> _Task to complete_:
Transcribe the records underneath word for word, and leave no line out.

> _Data for this exercise_:
First-principles data

At the DFT-r2SCAN level, CuAg3Zn2Si2S8 (P1) shows a directionally averaged hole effective mass (harmonic mean) of 0.905 m_0.
According to DFT-r2SCAN, MgCdHg₄Se₂Te₄ (C2, no. 5) (remark: doubtful) has a directionally averaged hole effective mass (harmonic mean) of 0.719 m_0.
At the DFT (LDA) level, CdBH₅ (C2/c, no. 15) (-1.5% (001) biaxial strain) shows a directionally averaged hole effective mass (harmonic mean) of 0.959 m_0.
According to r²SCAN+D3(BJ), MgTe (P-3m1, no. 164) has a directionally averaged hole effective mass (harmonic mean) of 0.447 m_0, a Voigt–Reuss–Hill shear modulus of 9.54 GPa, a Hill-averaged Young's modulus of 25.07 GPa, a C11 of 53.35 GPa and a C12 of 30.05 GPa.
According to vdW-DF2, AlO (Imm2, no. 44) (-2% (010) biaxial strain) has a directionally averaged hole effective mass (harmonic mean) of 1.557 m_0, a strain energy per atom of 8.462 meV atom⁻¹ and an average in-plane stress (tensile positive) of -4.422 GPa.
According to DFT-r2SCAN, CsY₂TlTe₄ (P-6m2, no. 187) ((0001)-plane biaxial strain: +2.4%, cell clamped out of plane) has a directionally averaged hole effective mass (harmonic mean) of 0.728 m_0, a strain energy per atom of 8.981 meV atom⁻¹ and an average in-plane stress (tensile positive) of 1.569 GPa.
At the DFT-PBEsol level, NaAlSiS4 (I-4) (remark: doubtful) shows a directionally averaged hole effective mass (harmonic mean) of 1.660 m_0.
According to DFT-r2SCAN, Cd3BeS2Te2 (Pm) (+1.5% biaxial strain in the (001) plane, other dimensions held) has a directionally averaged hole effective mass (harmonic mean) of 0.298 m_0, a strain energy per atom of 3.877 meV atom⁻¹ and an average in-plane stress (tensile positive) of 1.696 GPa.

> _Your response_:
First-principles data

At the DFT-r2SCAN level, CuAg3Zn2Si2S8 (P1) shows a directionally averaged hole effective mass (harmonic mean) of 0.905 m_0.
According to DFT-r2SCAN, MgCdHg₄Se₂Te₄ (C2, no. 5) (remark: doubtful) has a directionally averaged hole effective mass (harmonic mean) of 0.719 m_0.
At the DFT (LDA) level, CdBH₅ (C2/c, no. 15) (-1.5% (001) biaxial strain) shows a directionally averaged hole effective mass (harmonic mean) of 0.959 m_0.
According to r²SCAN+D3(BJ), MgTe (P-3m1, no. 164) has a directionally averaged hole effective mass (harmonic mean) of 0.447 m_0, a Voigt–Reuss–Hill shear modulus of 9.54 GPa, a Hill-averaged Young's modulus of 25.07 GPa, a C11 of 53.35 GPa and a C12 of 30.05 GPa.
According to vdW-DF2, AlO (Imm2, no. 44) (-2% (010) biaxial strain) has a directionally averaged hole effective mass (harmonic mean) of 1.557 m_0, a strain energy per atom of 8.462 meV atom⁻¹ and an average in-plane stress (tensile positive) of -4.422 GPa.
According to DFT-r2SCAN, CsY₂TlTe₄ (P-6m2, no. 187) ((0001)-plane biaxial strain: +2.4%, cell clamped out of plane) has a directionally averaged hole effective mass (harmonic mean) of 0.728 m_0, a strain energy per atom of 8.981 meV atom⁻¹ and an average in-plane stress (tensile positive) of 1.569 GPa.
At the DFT-PBEsol level, NaAlSiS4 (I-4) (remark: doubtful) shows a directionally averaged hole effective mass (harmonic mean) of 1.660 m_0.
According to DFT-r2SCAN, Cd3BeS2Te2 (Pm) (+1.5% biaxial strain in the (001) plane, other dimensions held) has a directionally averaged hole effective mass (harmonic mean) of 0.298 m_0, a strain energy per atom of 3.877 meV atom⁻¹ and an average in-plane stress (tensile positive) of 1.696 GPa.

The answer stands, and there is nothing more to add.